*TASK INSTRUCTIONS*:
Beneath this line is the data. Output exactly the lines from the line with "According to DFT (r2SCAN), Rh6CoCuGa8" to the line with "According to TASK, a", both ends included, and nothing more.

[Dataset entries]
DFT results

According to vdW-DF, TiPdIn(10-10) surface in P-62m (film 4.4 angstroms in thickness) has a total magnetic moment per atom of 0.21 Bohr magnetons per atom.

According to MS1, Rh2CoSn(100) surface in I4/mmm (film 6.0 angstroms in thickness) has a total magnetic moment per atom of 0.62 Bohr magnetons per atom.

According to DFT (r2SCAN), Ni8N(111) surface in Fm-3m (film 12.3 angstroms in thickness) has a total magnetic moment per atom of 0.48 Bohr magnetons per atom.

At the DFT (r2SCAN) level, Fe5Pt2PdNi2(110) surface in Pmmm (film 4.3 angstroms in thickness) shows a total magnetic moment per atom of 1.83 Bohr magnetons per atom.

According to HSEsol, the (100) surface of CaVAs2O8 in C2/m (4.0 Å film) has a total magnetic moment per atom of 0.08 Bohr magnetons per atom.

According to optB88-vdW, Fe4Co(010) surface in Fmmm (film 5.9 angstroms in thickness) has a total magnetic moment per atom of 2.42 Bohr magnetons per atom.

According to sX-LDA, V2FeS4 in C2/m has a total magnetic moment per atom of 0.57 Bohr magnetons per atom.

At the DFT (LDA) level, CaCo2B2N in I4/mmm shows a total magnetic moment per atom of 0.09 Bohr magnetons per atom.

At the vdW-DF-cx level, CsCuF3 in P4/mbm shows a total magnetic moment per atom of 0.00 Bohr magnetons per atom.

According to DFT-PBEsol, Nb2RuCo3(10-10) surface in P63/mmc (film 4.1 angstroms in thickness) has a total magnetic moment per atom of 0.14 Bohr magnetons per atom.

At the DFT (LDA) level, Sc2TiMnSi2 in P-4m2 shows a total magnetic moment per atom of 0.06 Bohr magnetons per atom.

According to DFT-PBEsol, VMoRu(100) surface in P4/nmm (film 4.5 angstroms in thickness) has a total magnetic moment per atom of 0.24 Bohr magnetons per atom.

At the HSE12 level, CrCoP in Pnma shows a total magnetic moment per atom of 1.33 Bohr magnetons per atom.

According to DFT (r2SCAN), ZrMnPt2(100) surface in I-4m2 (film 3.9 angstroms in thickness) has a total magnetic moment per atom of 1.22 Bohr magnetons per atom.

According to DFT (r2SCAN), Rh6CoCuGa8 in I4/mmm has a total magnetic moment per atom of 0.09 Bohr magnetons per atom.

According to DFT-PBEsol, ordered Mn2Ga0.5Al0.5(100) surface in Cmmm (film 5.8 angstroms in thickness) (remark: doubtful) has a total magnetic moment per atom of 0.01 Bohr magnetons per atom.

At the r²SCAN+rVV10 level, the (11-20) surface of Co2PtNiCu4 in P3m1 (3.8 Å film) shows a total magnetic moment per atom of 0.63 Bohr magnetons per atom.

At the hybrid DFT (HSE06) level, GdAl2Si2(11-20) surface in P-3m1 (film 8.3 angstroms in thickness) shows a total magnetic moment per atom of 1.57 Bohr magnetons per atom.

At the BEEF-vdW level, the (110) surface of Co4PdAl5 in P4/mmm (6.0 Å film) shows a total magnetic moment per atom of 0.18 Bohr magnetons per atom.

At the DFT-PBEsol level, Cs2MnF2Cl4(100) surface in I4/mmm (film 10.3 angstroms in thickness) shows a total magnetic moment per atom of 0.33 Bohr magnetons per atom.

According to DFT (r2SCAN), a thin (101)-oriented layer of BaCo2N2 (about 8 Å thick, orientation given in the ordered crystal's axes, with copper in place of the outermost cobalt) (remark: doubtful) has a total magnetic moment per atom of 0.13 Bohr magnetons per atom.

At the DFT-PBEsol level, FePdNi(100) surface in I4mm (film 6.5 angstroms in thickness) shows a total magnetic moment per atom of 1.37 Bohr magnetons per atom.

According to TASK, a two-dimensional structure of MnGeSe4 in P2/m (layer count 2) has a total magnetic moment per atom of 0.47 Bohr magnetons per atom.

According to HSE12, a sheet of FePd2O6 in P-31m (1 layer) has a total magnetic moment per atom of 0.22 Bohr magnetons per atom.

*RESULT OF THIS EXERCISE*:
According to DFT (r2SCAN), Rh6CoCuGa8 in I4/mmm has a total magnetic moment per atom of 0.09 Bohr magnetons per atom.

According to DFT-PBEsol, ordered Mn2Ga0.5Al0.5(100) surface in Cmmm (film 5.8 angstroms in thickness) (remark: doubtful) has a total magnetic moment per atom of 0.01 Bohr magnetons per atom.

At the r²SCAN+rVV10 level, the (11-20) surface of Co2PtNiCu4 in P3m1 (3.8 Å film) shows a total magnetic moment per atom of 0.63 Bohr magnetons per atom.

At the hybrid DFT (HSE06) level, GdAl2Si2(11-20) surface in P-3m1 (film 8.3 angstroms in thickness) shows a total magnetic moment per atom of 1.57 Bohr magnetons per atom.

At the BEEF-vdW level, the (110) surface of Co4PdAl5 in P4/mmm (6.0 Å film) shows a total magnetic moment per atom of 0.18 Bohr magnetons per atom.

At the DFT-PBEsol level, Cs2MnF2Cl4(100) surface in I4/mmm (film 10.3 angstroms in thickness) shows a total magnetic moment per atom of 0.33 Bohr magnetons per atom.

According to DFT (r2SCAN), a thin (101)-oriented layer of BaCo2N2 (about 8 Å thick, orientation given in the ordered crystal's axes, with copper in place of the outermost cobalt) (remark: doubtful) has a total magnetic moment per atom of 0.13 Bohr magnetons per atom.

At the DFT-PBEsol level, FePdNi(100) surface in I4mm (film 6.5 angstroms in thickness) shows a total magnetic moment per atom of 1.37 Bohr magnetons per atom.

According to TASK, a two-dimensional structure of MnGeSe4 in P2/m (layer count 2) has a total magnetic moment per atom of 0.47 Bohr magnetons per atom.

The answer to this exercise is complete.